**WORK ITEM**:
The material below holds a span beginning at the line with "Si 0.393 6.684 7.102" and ending at the line with "Si 1.686 4.393 11.658". Quote that span exactly, both ends included, and only that span.

**DATASET RECORDS**:
-- -- --
Relaxed structures: I4/mmm WSi2(110) on P-3m1 La2O3(0001)

3 cells of WSi2(110) on 4 of La2O3(0001), with [3-3-1] along [11-20]; the film is strained by +0.7% and +0.0% in the plane and +0.0% along its normal. The learned potential PET-MAD placed the film on the substrate, for up to three pairs of terminations. DFT then relaxed up to 6 Å on each side of the interface, with the rest of the substrate held and the rest of the film rigid, and the same atoms of each slab alone.

The strained slab of I4/mmm WSi2(110) alone (36 Si and 18 W atoms), relaxed in r2SCAN+rVV10:
54
Lattice="7.8482 0 0 -3.9241 6.7967 0 0 0 25.6" pbc="T T F"
Si 5.597 2.105 7.102
Si 0.393 2.153 7.102
Si 1.673 4.371 7.102
Si 4.317 4.419 7.102
Si -2.251 6.636 7.102
Si 0.393 6.684 7.102
W 2.995 2.129 7.246
W -0.929 4.395 7.246
W 2.995 6.66 7.246
Si -0.28 0.988 9.374
Si 2.346 1.005 9.374
W 4.957 0.997 9.422
Si -1.578 3.271 9.374
W 1.033 3.262 9.422
Si 3.644 3.254 9.374
W -2.891 5.528 9.422
Si -0.28 5.519 9.374
Si 2.346 5.536 9.374
Si 0.381 2.133 11.658
W 2.996 2.13 11.666
Si 5.611 2.127 11.658
W -0.928 4.396 11.666
Si 1.686 4.393 11.658
Si 4.306 4.398 11.658
Si -2.238 6.659 11.658
Si 0.381 6.664 11.658
W 2.996 6.661 11.666
Si -0.277 0.988 13.922
Si 2.349 1.008 13.924
W 4.958 0.997 13.923
Si -1.575 3.273 13.924
W 1.034 3.263 13.923
Si 3.647 3.254 13.922
W -2.89 5.528 13.923
Si -0.278 5.519 13.922
Si 2.349 5.539 13.924
W 2.997 2.132 16.124
W -0.927 4.397 16.124
W 2.997 6.663 16.124
Si 0.382 2.134 16.197
Si 5.612 2.13 16.196
Si 1.688 4.396 16.196
Si 4.307 4.399 16.197
Si -2.236 6.662 16.196
Si 0.382 6.665 16.197
W 4.963 0.999 18.315
W 1.039 3.265 18.315
W -2.885 5.53 18.315
Si -0.286 0.975 18.468
Si 2.36 1.024 18.476
Si 3.638 3.241 18.468
Si -1.564 3.289 18.476
Si -0.286 5.506 18.468
Si 2.36 5.555 18.476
-- -- --
**TASK SOLUTION**:
Si 0.393 6.684 7.102
W 2.995 2.129 7.246
W -0.929 4.395 7.246
W 2.995 6.66 7.246
Si -0.28 0.988 9.374
Si 2.346 1.005 9.374
W 4.957 0.997 9.422
Si -1.578 3.271 9.374
W 1.033 3.262 9.422
Si 3.644 3.254 9.374
W -2.891 5.528 9.422
Si -0.28 5.519 9.374
Si 2.346 5.536 9.374
Si 0.381 2.133 11.658
W 2.996 2.13 11.666
Si 5.611 2.127 11.658
W -0.928 4.396 11.666
Si 1.686 4.393 11.658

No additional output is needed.